Look through the data below for the line with "## Sr<sub>2</sub>MgPN (P4/mmm)", and transcribe it exactly together with each line after it up to and including the line with "## Ti<sub>6</sub>Zn<sub>5</sub>In (Cmmm)". Give nothing else.

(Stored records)
★ ★ ★ ★ ★ ★ ★

Estimates from a network trained on simulations for real and hypothetical materials (not first-principles results)

crystal & space group & theory & F$_{vib}$(50 K) [meV atom⁻¹] \\
\hline
triclinic SnRhV(P$_{2}$O$_{7}$)$_{2}$ & P1 & ML-r²SCAN+U & 94 \\
rhombohedral Y$_{3}$Ag$_{4}$GaS$_{8}$ & R$\bar{3}$m & ML-r²SCAN+rVV10 & 27 \\
Ba2SiSe4 & P21/m & ML-r²SCAN+rVV10 & 26 \\
tetragonal ordered InSb$_{0.5}$P$_{0.5}$ & P$\bar{4}$m2 & ML-r²SCAN+rVV10 & 28 \\
monoclinic Ge1 K1 S4 Y1 & P2₁, no. 4 & ML-r²SCAN+rVV10 & 37 \\
SrCaHf2O6 & Pmc21 & ML-r2SCAN meta-GGA & 57 \\
orthorhombic Sr$_{2}$La$_{2}$YSc & Imma & ML-r2SCAN meta-GGA & 15 \\
hexagonal LaGe & P6/mmm & ML-r2SCAN meta-GGA & 21 \\
orthorhombic Sr$_{6}$Co(CN$_{2}$)$_{2}$N$_{3}$ & P2$_{1}$2$_{1}$2 & ML-r2SCAN meta-GGA & 69 \\
triclinic ScAlTi$_{2}$O$_{6}$ & P1 & ML-r²SCAN+U & 74 \\
orthorhombic ScAl$_{2}$ & Cmcm & ML-r2SCAN meta-GGA & 43 \\
RbCrTiS4 & I212121 & ML-r2SCAN meta-GGA & 39 \\
P6S & P-31c & ML-r2SCAN meta-GGA & 53 \\
Sr2SbGeSe6 & P21/c & ML-r2SCAN meta-GGA & 21 \\
rhombohedral Mg$_{2}$NiMoO$_{6}$ & R3 & ML-r²SCAN+U & 72 \\
cubic Si$_{21}$Ni$_{2}$AgMo$_{7}$Pt$_{3}$ & Fm$\bar{3}$m & ML-r2SCAN meta-GGA & 49 \\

PaScS₄ (C2/m) | ML-r2SCAN meta-GGA | E_form: -1.9 eV per atom
Hf6TiAs2 (P-62m) | ML-r2SCAN meta-GGA | E_form: -0.6 eV per atom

# Learned estimates of DFT results (not simulated directly)

## Sr<sub>2</sub>MgPN (P4/mmm)
ML-HSE06 results
birefringence: 0.216

## Ba<sub>3</sub>Y<sub>2</sub>Te<sub>2</sub>O<sub>4</sub> (R-3m)
ML-r²SCAN shifted to the HSE06 gap + SOC results
refractive index at long wavelengths: 2.28

## Fr2Rb15Sr7Cd7F45 (Cmcm)
ML-r2SCAN results
density: 4.50 g/cm³

## Au2ZnO4 (I41/amd)
ML-r²SCAN+U+rVV10 results
Young's modulus: 71 GPa

## Pr3UTi6Mn8Sn2 (I4/mmm)
ML-r2SCAN results
interband ε2 (3 eV): 14.1

## La2Te3 (P3m1)
ML-r²SCAN+rVV10 results
widest phonon gap: 2 cm-1

## Ti<sub>6</sub>Zn<sub>5</sub>In (Cmmm)
ML-r2SCAN results
resistivity times mean free path along worst axis: 34.5 ×10⁻¹⁶ Ω m²

## K<sub>2</sub>PrSbS<sub>4</sub> (P2<sub>1</sub>)
ML-HSE06 results
electronic polarisability: 29.2 Å³ per formula unit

Al₄BaO₇ [C2/c, no. 15] was studied in ML-r2SCAN+rVV10, where its average electron effective mass equals 0.45 m_0.

PbRb₄O₃ [Pbca, no. 61] was studied in ML-r²SCAN, where its average electron effective mass equals 1.43 m_0.

Within ML-r²SCAN, Cu₅RbS₃ [Pmma, no. 51] is found to have an average electron effective mass of 0.44 m_0.

Within ML-r²SCAN, Pb₆C₁₀O₂₁ [P-1, no. 2] is found to have an average electron effective mass of 3.3 m_0.

PbBa₂O₄ [I4/mmm, no. 139] was studied in ML-r²SCAN, where its average electron effective mass equals 0.44 m_0.

Within ML-r2SCAN+U+rVV10, CdCs₂GeCl₆ [Fm-3m, no. 225] is found to have an average electron effective mass of 0.32 m_0.

ordered KTa₀.₇₅Nb₀.₂₅O₃ [Amm2, no. 38] was studied in ML-r²SCAN, where its average electron effective mass equals 0.55 m_0.

Mn₈CaFr₁₂Cl₃₀ [P-3, no. 147] was studied in ML-r2SCAN+U, where its average electron effective mass equals 1.14 m_0.

Na2SnH2F8 [P-1] was studied in ML-r²SCAN, where its average electron effective mass equals 0.78 m_0.

Within ML-r2SCAN+rVV10, SiTeF [C2/m, no. 12] is found to have an average electron effective mass of 0.45 m_0.

C₄H₄INaO₅ [P-1, no. 2] was studied in ML-r2SCAN+rVV10, where its average electron effective mass equals 4.9 m_0.

Within ML-r2SCAN+rVV10, La3GaTe6 [Cmc21] is found to have an average electron effective mass of 0.64 m_0.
Output of a DFT surrogate for possibly hypothetical materials (not calculations)

At the ML-RPBE level, the AlMg3(100) surface [Pm-3m, #221] shows a CO adsorption energy using the revised PBE functional of Hammer, Hansen and Nørskov of -0.5 eV.

At the ML model of the study of adsorption in HSE06+D4 (starting from r²SCAN's structures) level, the CdZn15Th5Ge5(011) surface [P1, #1] shows an energy change on hydrogen adsorption using the HSE06 hybrid functional with Grimme's D4 dispersion of -0.6 eV.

Values estimated by a neural network for known or invented materials (not calculations)

- Mg1 O6 Se1 Si1 (P-31c): ML-hybrid DFT (HSE06) high-frequency dielectric constant 3.3
- Pnma SrIn2O4(001) on Fd-3m Ge(110), fit 2: ML-r2SCAN+rVV10 with HSE06 band edges valence-band offset (SrIn2O4 minus Ge) -3.4 eV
{"compound": "TmCu2In2", "space_group": "I4/mmm", "system": "Cu migration by the interstitial mechanism, path: the easiest", "method": "ML-r2SCAN on a learned potential's paths", "diffusion energy barrier [eV]": 0.28}
{"compound": "Sr4MgMnSb8Au6", "space_group": "P-4m2", "method": "ML-r2SCAN+rVV10", "estimated electronic band gap [eV]": 0.00}
{"compound": "amorphous SiO₂/HfO₂ gate stack with 75% Nb–25% Ag oxide dipole layer", "method": "ML-r²SCAN", "remark": "a learned potential made the glass; this method failed a lab check; the HfO2 is largely crystalline", "threshold voltage shift ΔVth [V]": -0.443}
{"compound": "Fm-3m TaC(100) on Fm-3m NaCl(110)", "method": "ML-r2SCAN+rVV10", "remark": "this method failed a lab check", "work of interfacial separation [J m⁻²]": 0.49}
{"compound": "amorphous Sb24P14Se62", "method": "an ML model of a learned potential", "density [g/cm^3]": 4.73}
{"compound": "Nb₇YNa₂₆O₃₂", "space_group": "P1", "method": "ML-HSE06", "estimated electronic band gap [eV]": 4.86}
{"compound": "Ca2ZrSi", "space_group": "P4/nmm", "method": "ML-r2SCAN+rVV10", "modulus of rigidity [GPa]": 24.5}
{"compound": "amorphous zirconium aluminum hafnium oxide (Al/(Zr+Al+Hf) = 0.34, Hf/(Zr+Al+Hf) = 0.2)", "method": "ML-r2SCAN+rVV10", "remark": "a learned potential made the glass", "ΔE_form [eV per atom]": -3.55}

# Neural-network predictions (not first-principles results)

Within ML-r2SCAN with HSE06 band edges, a Ta(Hf) center in Ta2HfO7 in P21/c (remark: further charges may be stable) is found to have a (+/0) level relative to the valence band maximum of 4.31 eV. The (001) surface of RaAg2O2 in I41/amd (from the bulk band edges) was studied in ML-HSE, where its ionization energy equals 4.51 eV. the CuTbO2(10-11) surface in R-3m was studied in ML-RPBE, where its RPBE-calculated oxygen adsorption energy ΔE_O* equals 1.52 eV. AlCuEr2 in Fm-3m was studied in ML-r2SCAN+rVV10, where its E_f equals -0.34 eV/atom.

Values estimated by a neural network for known or invented materials (not simulated directly).

ML-DFT-HSE06 run on amorphous gallium-germanium-arsenic-tellurium-selenium (11 at.% Ga, 9 at.% Ge, 30 at.% As, 43 at.% Te and 7 at.% Se) (remark: a learned potential made the glass) finished: predicted gap without tail states = 1.48 eV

★ ★ ★ ★ ★ ★ ★

[Answer area]:
## Sr<sub>2</sub>MgPN (P4/mmm)
ML-HSE06 results
birefringence: 0.216

## Ba<sub>3</sub>Y<sub>2</sub>Te<sub>2</sub>O<sub>4</sub> (R-3m)
ML-r²SCAN shifted to the HSE06 gap + SOC results
refractive index at long wavelengths: 2.28

## Fr2Rb15Sr7Cd7F45 (Cmcm)
ML-r2SCAN results
density: 4.50 g/cm³

## Au2ZnO4 (I41/amd)
ML-r²SCAN+U+rVV10 results
Young's modulus: 71 GPa

## Pr3UTi6Mn8Sn2 (I4/mmm)
ML-r2SCAN results
interband ε2 (3 eV): 14.1

## La2Te3 (P3m1)
ML-r²SCAN+rVV10 results
widest phonon gap: 2 cm-1

## Ti<sub>6</sub>Zn<sub>5</sub>In (Cmmm)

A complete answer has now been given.